What to work on:
Repeat back the listing below, word for word and in full.
-- Data records follows --
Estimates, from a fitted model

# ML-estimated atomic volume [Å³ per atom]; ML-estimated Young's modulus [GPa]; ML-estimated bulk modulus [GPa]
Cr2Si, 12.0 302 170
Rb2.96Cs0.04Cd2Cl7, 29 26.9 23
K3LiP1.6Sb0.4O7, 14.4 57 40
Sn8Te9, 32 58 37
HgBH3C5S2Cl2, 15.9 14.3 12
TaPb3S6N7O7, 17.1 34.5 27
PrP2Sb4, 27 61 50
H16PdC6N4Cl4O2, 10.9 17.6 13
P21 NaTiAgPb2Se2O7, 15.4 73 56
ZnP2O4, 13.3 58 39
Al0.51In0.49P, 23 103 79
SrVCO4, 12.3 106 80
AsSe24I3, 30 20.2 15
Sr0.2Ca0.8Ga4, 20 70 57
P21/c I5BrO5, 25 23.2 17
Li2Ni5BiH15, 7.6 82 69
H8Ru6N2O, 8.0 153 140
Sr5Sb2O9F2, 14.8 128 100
-- Data records concluded --
Task response:
Estimates, from a fitted model

# ML-estimated atomic volume [Å³ per atom]; ML-estimated Young's modulus [GPa]; ML-estimated bulk modulus [GPa]
Cr2Si, 12.0 302 170
Rb2.96Cs0.04Cd2Cl7, 29 26.9 23
K3LiP1.6Sb0.4O7, 14.4 57 40
Sn8Te9, 32 58 37
HgBH3C5S2Cl2, 15.9 14.3 12
TaPb3S6N7O7, 17.1 34.5 27
PrP2Sb4, 27 61 50
H16PdC6N4Cl4O2, 10.9 17.6 13
P21 NaTiAgPb2Se2O7, 15.4 73 56
ZnP2O4, 13.3 58 39
Al0.51In0.49P, 23 103 79
SrVCO4, 12.3 106 80
AsSe24I3, 30 20.2 15
Sr0.2Ca0.8Ga4, 20 70 57
P21/c I5BrO5, 25 23.2 17
Li2Ni5BiH15, 7.6 82 69
H8Ru6N2O, 8.0 153 140
Sr5Sb2O9F2, 14.8 128 100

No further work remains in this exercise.